Your objective:
Take the entries below and print, exactly, the stretch from the line containing "113, 1146, 200" through the line containing "TmTaNbVAs$_5$Os: 648, 308, 148, 1817, 330", both included.

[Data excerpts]
%%

A fitted model's guesses for materials that may not exist.

We ran ML-DFT (r2SCAN) on B1 KF and found that its estimated dE_g/d ln V is -5.4 eV.

When BrInAs2 (space group P6_3/mmc) is calculated with ML-DFT (r2SCAN), the estimated dE_g/d ln V is 3.4 eV.

We ran ML-r²SCAN+U on CaLa2AsO6 (space group C2/m) and found that its estimated dE_g/d ln V is 0.7 eV.

When K8Ti7GaCu8Te24 (space group P-1) is calculated with ML-DFT (r2SCAN), the estimated dE_g/d ln V is 0.6 eV.

We ran ML-DFT (r2SCAN) on BaTi(VO4)2 (space group C2/m) and found that its estimated dE_g/d ln V is -1.1 eV.

We ran ML-r²SCAN+rVV10 on Ca3YP3 (space group P2_13) and found that its estimated dE_g/d ln V is 2.2 eV.

When Na3Mg2V3CdCl18 (space group P-1) is calculated with ML-r²SCAN+U+rVV10, the estimated dE_g/d ln V is 0.6 eV.

We ran ML-DFT (r2SCAN) on CsNaSe (space group Pnma) and found that its estimated dE_g/d ln V is -4.1 eV.

When Si12K12F12 (space group P-1) is calculated with ML-r²SCAN+rVV10, the estimated dE_g/d ln V is 0.0 eV.

We ran ML-DFT (r2SCAN) on KCaBeSi2O6F (space group P212121) and found that its estimated dE_g/d ln V is -5.6 eV.

When BaTa(PO4)2 (space group C2/m) is calculated with ML-r²SCAN+U, the estimated dE_g/d ln V is 0.5 eV.

We ran ML-DFT (r2SCAN) on BaZnSnF6 (space group P3) and found that its estimated dE_g/d ln V is 0.9 eV.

## Ti<sub>2</sub>Cu<sub>12</sub>SiSnS<sub>16</sub> [F-43m, No. 216]
ML-r2SCAN results
remark: probably metallic, and in good metals electrons carry most of the heat
lower limit of lattice thermal conductivity: 0.79 W/m·K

| Formula | Space group | Theory | Hole mass [m_e] |
|---|---|---|---|
| K3TlIn2Cl6 | Pca21 | ML-r2SCAN+rVV10 | 1.0 |
| ordered Sr0.5Ca0.5InBr3 | R3 | ML-r2SCAN+rVV10 | 3 |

ML-DFT (r2SCAN) gives AlPC2 (#15) a low-frequency dielectric constant of 15.

ML-DFT (r2SCAN) gives CdNb4O11 (#182) a low-frequency dielectric constant of 116.

ML-r2SCAN and HSE06 gives Ba3SrNb2O9 (C2/m) a low-frequency dielectric constant of 51.

ML-r2SCAN and r2SCAN+rVV10 gives Rb3Sn2PtBr9 (#5) a low-frequency dielectric constant of 13.

ML-hybrid DFT (HSE06) gives Cu3W2O9 (P21/m) a low-frequency dielectric constant of 7.

ML-DFT (r2SCAN) gives lutetium oxysulfide (Lu2O2S) (#164) a low-frequency dielectric constant of 13.

ML-DFT (r2SCAN) predicts that SrCa3As6O13 (#182) has a low-frequency dielectric constant of 9.

ML-DFT (r2SCAN) predicts that Pb2Bi2Te5 (#164) has a low-frequency dielectric constant of 117.

ML-r2SCAN and r2SCAN+rVV10 predicts that Sb8PbSe6S7 (#2) has a low-frequency dielectric constant of 79.

ML-r2SCAN and r2SCAN+rVV10 gives ZnVCl4 (#2) a low-frequency dielectric constant of 5.3.

ML-r2SCAN0 gives LaCdB5O10 (#82) a low-frequency dielectric constant of 10.

ML-r2SCANh predicts that MgSnGeO5 (#15) has a low-frequency dielectric constant of 12.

Estimates, from a fitted model

Update: As6Mo4O25Zr2 ML-estimated bulk modulus is 31.8 GPa.
Update: SnH<sub>6</sub>CNF<sub>3</sub> ML-estimated work function is 5.31 eV.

cubic KBr(100) with a hexagonal Mg(10-10) overlayer by ML-r2SCAN+rVV10 with HSE06 band edges (remark: this method failed a lab check) => ΦBn 1.4 eV
monoclinic Ta2O5(110) with a rhombohedral Y2C(0001) overlayer, fit 3 by ML-r2SCAN+rVV10 with HSE06 band edges (remark: this method failed a lab check) => ΦBn 0.3 eV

1. HoAl13 in Fm-3c: ML-r²SCAN imaginary dielectric function ε_2 (interband only) at 3 eV 12.4
2. Mn4Al2Zn2Fe2Cu in R3m: ML-r2SCAN+rVV10 imaginary dielectric function ε_2 (interband only) at 3 eV 13.7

Compound  Symmetry  Case  Functional  Remark  Result
Sb(0001) on LaScO3(010) (orthorhombic perovskite structure)  -  -  ML-r2SCAN+rVV10 with HSE06 band edges  -  φ_Bn 2.94 eV
Cr3Ge4 (2L)  -  -  ML-r2SCAN+rVV10  this method failed a lab check  W_sep 0.417 J/m²
B3AlAs4  P-43m  Al diffusing interstitially, ion charge: 3, path: the easiest  ML-HSE06 on a learned potential's paths  -  migration energy 0.93 eV
Mg3CaB8O16  P2  -  ML-r2SCAN  -  static dielectric constant κ 7.4
Pd3CdBa2O6  Fmmm  -  ML-r2SCAN  -  effective mass of electrons 2.19 m0
PdPtZn4  C2/m  -  ML-r2SCAN  -  ΔE_f -0.45 eV atom⁻¹
amorphous Ni48Sr30Nb22 oxide  -  -  ML-r2SCAN with HSE06's shift  a learned potential made the glass; this method failed a lab check  estimated E_Tauc 4.29 eV
interface of K0.5Na0.5NbO3 with KTa0.25Nb0.75O3 on SrZr0.5Sn0.5O3(001)  -  -  an ML model of a dielectric-dependent hybrid+SOC  this method failed a lab check  conduction band offset (KTa0.25Nb0.75O3 relative to K0.5Na0.5NbO3) -0.01 eV
non-crystalline 40SiO2·38SrO·22MgO  -  -  ML-r2SCAN  a learned potential made the glass  estimated E_gap (incl. tail states) 4.16 eV
InSc3S6  Fdd2  (110) surface, from the bulk band edges  ML-HSE06  -  ionization potential 6.69 eV
Ca2Mg12In7  P-3  -  ML-r2SCAN  -  shear elastic modulus 19.6 GPa
Sn in Cu at 400 K  -  -  ML-r2SCAN  -  free energy change per solute atom on segregation from the bulk to grain boundaries -0.63 eV
HfNiLa2S5  P3m1  -  an ML model of the bands' velocities (r2SCAN, with PBEsol's spin-orbit correction)  -  intraband plasma energy at the r2SCAN level 0.54 eV
gadolinium fluorosulfide (GdSF)  P4/nmm  -  ML-r2SCAN  -  clamped-ion dielectric permittivity ε(∞) 5.56
AlTa4S8  P63/mmc  -  ML-r2SCAN  -  shear elastic modulus 64 GPa
LuSiF7  P2_1/c  -  ML-r2SCAN  -  shear elastic modulus 48.0 GPa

Estimates, from a fitted model

# ML-estimated Vickers hardness H_V [HV]; ML-estimated highest phonon frequency ω_max [cm⁻¹]; ML-estimated bulk modulus B [GPa]; ML-estimated melting temperature [K]; ML-estimated Debye temperature Θ_D [kelvins]
RhMoO3: 1092, 685, 239, 1571, 470
Pt$_{1.01}$Cu$_{0.03}$Sn$_{1.93}$: 418, 159, 113, 1146, 200
Ti$_2$Al$_{0.7}$Sn$_{0.3}$C [P6$_3$/mmc, hexagonal]: 546, 641, 145, 2180, 630
CeGdHfNbIn: 294, 209, 72, 1518, 190
Nb$_{0.3}$Y$_{0.7}$C$_{0.93}$: 1254, 756, 155, 2545, 540
MgIn$_3$: 43.0, 164, 41.1, 601, 160
AgAsS: 133, 385, 50.0, 889, 180
LaCo$_3$B: 659, 500, 143, 1546, 340
Mn$_{1.94}$Ni$_{0.06}$B: 1730, 621, 220, 1721, 680
Hf$_2$Er$_2$O$_7$: 1326, 796, 175, 2617, 460
V$_2$RhC: 864, 622, 239, 2057, 510
Fe$_{0.03}$Te$_{2.94}$As$_{0.582}$N$_{1.358}$: 162, 597, 30.2, 659, 170
Hf$_3$In: 408, 176, 108, 2057, 250
TmTaNbVAs$_5$Os: 648, 308, 148, 1817, 330
EuGdAgS$_3$: 187, 270, 57, 1549, 240
Sc$_2$Re$_4$Ni$_2$B [Fm$\bar{3}$m, cubic]: 1134, 525, 237, 1944, 340
Rb$_3$TaBr$_8$: 58, 224, 11.1, 827, 110
RuGe$_{0.29}$Sb$_2$Te$_{0.71}$: 456, 243, 88, 1218, 260
Ti$_{0.37}$Zr$_{0.63}$B$_2$: 2379, 830, 236, 3389, 1000
Ta2Cu2O7: 800, 881, 136, 1896, 400
Hf$_{0.53}$Pd$_{0.47}$Re$_2$: 1029, 250, 299, 2707, 290
Cd3InTe2IO9: 337, 751, 57, 1224, 240
InCuGeO$_4$: 674, 795, 132, 1463, 380
Cs$_3$Be$_2$F$_7$: 149, 780, 22.1, 796, 200
YSb1.7Si0.3: 418, 293, 67, 1555, 250
Y$_3$V$_2$: 185, 232, 59, 1305, 230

Estimates from a network trained on simulations for possibly hypothetical materials (not calculations):

Q: What does ML-r²SCAN give for Bi₃SbAs₁₂O₃₆(001) surface (P1)?
A: The surface energy is 0.51 J/m2.

Task: estimate the ML-r²SCAN result for Sr4InAl (P4/mmm).
Answer: plasma frequency 2.95 eV

Q: What does ML-r²SCAN give for Dy₂InN (P6₃/mmc) (remark: 4f levels left out)?
A: The predicted band gap is 0.00 eV.

Q: What does ML-r2SCAN+rVV10 give for Ta₂S(110) surface (P4/nmm)?
A: The work function is 3.91 eV.

Q: What does ML-r²SCAN give for glassy silicon zirconium boron oxynitride (Si₀.₄₉Zr₀.₄₂B₀.₀₉O₀.₇₈₂N₀.₇₈₂) (remark: a learned potential made the glass)?
A: The static dielectric constant is 14.3.

Q: What does ML-HSE06 with spin–orbit coupling give for the In₀.₁₂₅Ga₀.₈₇₅As–In₀.₆₂₅Al₀.₃₇₅As₀.₈₇₅P₀.₁₂₅ heterointerface, coherently strained to (001)-oriented AlP₀.₅₆₂₅Sb₀.₄₃₇₅ (remark: this method failed a lab check)?
A: The electron barrier from the first layer into the second is 0.20 eV.

Task: estimate the ML-HSE result for Am8Gd8Al16O47 (Pm).
Answer: predicted band gap 1.70 eV

Task: estimate the ML-r²SCAN result for Sc3ZnGa2 (P4/mmm).
Answer: predicted band gap 0.00 eV

Q: What does ML-r2SCAN+rVV10 give for stannite-type Cu₂CdGeTe₄ (001) covered by hexagonal Hf (10-11) (remark: this method failed a lab check)?
A: The work of separation is 2.58 J/m².

Task: estimate the ML model of a dielectric-dependent hybrid with spin–orbit coupling result for the Ba₀.₅Pb₀.₅TiO₃–BaTiO₃ heterointerface, coherently strained to (001)-oriented LaAlO₃ (remark: this method failed a lab check).
Answer: hole barrier from the first layer into the second 0.89 eV

Q: What does ML-HSE give for Li₄TaInO₅ (P1)?
A: The electronic permittivity is 4.29.

Task: estimate the ML-r²SCAN result for NaCl-type cerium arsenide.
Answer: bulk modulus 66 GPa

Q: What does ML-r²SCAN give for glassy silicon germanium oxynitride (Si₀.₇₅Ge₀.₂₅O₀.₉₅₉N₀.₆₉₄) (remark: a learned potential made the glass)?
A: The static dielectric constant is 6.44.

Q: What does ML-r²SCAN give for Y7Lu2Co3Cu3C4 (Pmmn)?
A: The shear modulus is 45.1 GPa.

Task: estimate the ML-DD-RSH-CAM result for O vacancy in BaTa2O4 (Pbcm) (remark: further charges may be stable).
Answer: transition level above valence band (0/-1) 1.36 eV

Q: What does ML-r²SCAN give for amorphous SiO2/HfO2 with an oxide layer of 75% W and 25% Be (remark: a learned potential made the glass; this method failed a lab check; the HfO2 is largely crystalline)?
A: The threshold shift is -0.082 V.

%%

Answer space:
Pt$_{1.01}$Cu$_{0.03}$Sn$_{1.93}$: 418, 159, 113, 1146, 200
Ti$_2$Al$_{0.7}$Sn$_{0.3}$C [P6$_3$/mmc, hexagonal]: 546, 641, 145, 2180, 630
CeGdHfNbIn: 294, 209, 72, 1518, 190
Nb$_{0.3}$Y$_{0.7}$C$_{0.93}$: 1254, 756, 155, 2545, 540
MgIn$_3$: 43.0, 164, 41.1, 601, 160
AgAsS: 133, 385, 50.0, 889, 180
LaCo$_3$B: 659, 500, 143, 1546, 340
Mn$_{1.94}$Ni$_{0.06}$B: 1730, 621, 220, 1721, 680
Hf$_2$Er$_2$O$_7$: 1326, 796, 175, 2617, 460
V$_2$RhC: 864, 622, 239, 2057, 510
Fe$_{0.03}$Te$_{2.94}$As$_{0.582}$N$_{1.358}$: 162, 597, 30.2, 659, 170
Hf$_3$In: 408, 176, 108, 2057, 250
TmTaNbVAs$_5$Os: 648, 308, 148, 1817, 330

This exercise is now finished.